### PROMPT:
Copy each line of the data beneath in which the word "deposited" appears.

### DATASET EXTRACT:
Surrogate-model predictions

Compound & Theory & Remark & Work of separation [J/m²] \\
\hline
hexagonal PtSn (10$\bar{1}$1) deposited on tetragonal TiAl (110) & ML-r2SCAN+rVV10 & - & 3.31 \\
cubic Ag (110) deposited on tetragonal AgAlS$_{2}$ (101) & ML-r2SCAN+rVV10 & this method failed a lab check: work of separation & 1.22 \\
Fm-3m Ar(111) on I41/amd TiO2(101) & ML-r2SCAN+rVV10 & - & 0.15 \\
W (100) [Im$\bar{3}$m] deposited on rhombohedral BaNiF$_{6}$ (10$\bar{1}$0) & ML-r2SCAN+rVV10 & this method failed a lab check: work of separation & 3.17 \\
cubic MgSc$_{2}$S$_{4}$ (110) deposited on cubic CaF$_{2}$ (110) & ML-r2SCAN+rVV10 & - & 0.46 \\
P21/m PbTi3O7(001) on Fm-3m Cs2TeBr6(111) & ML-r2SCAN+rVV10 & - & 0.48 \\
Cmcm ZrTe5(010) on Cmce Ga(001) & ML-r2SCAN+rVV10 & - & 0.39 \\
P6/mmm AlB2(10-12) on Pm-3m NdZn(110) & ML-r2SCAN+rVV10 & - & 2.67 \\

### THE COMPLETED TASK:
hexagonal PtSn (10$\bar{1}$1) deposited on tetragonal TiAl (110) & ML-r2SCAN+rVV10 & - & 3.31 \\
cubic Ag (110) deposited on tetragonal AgAlS$_{2}$ (101) & ML-r2SCAN+rVV10 & this method failed a lab check: work of separation & 1.22 \\
W (100) [Im$\bar{3}$m] deposited on rhombohedral BaNiF$_{6}$ (10$\bar{1}$0) & ML-r2SCAN+rVV10 & this method failed a lab check: work of separation & 3.17 \\
cubic MgSc$_{2}$S$_{4}$ (110) deposited on cubic CaF$_{2}$ (110) & ML-r2SCAN+rVV10 & - & 0.46 \\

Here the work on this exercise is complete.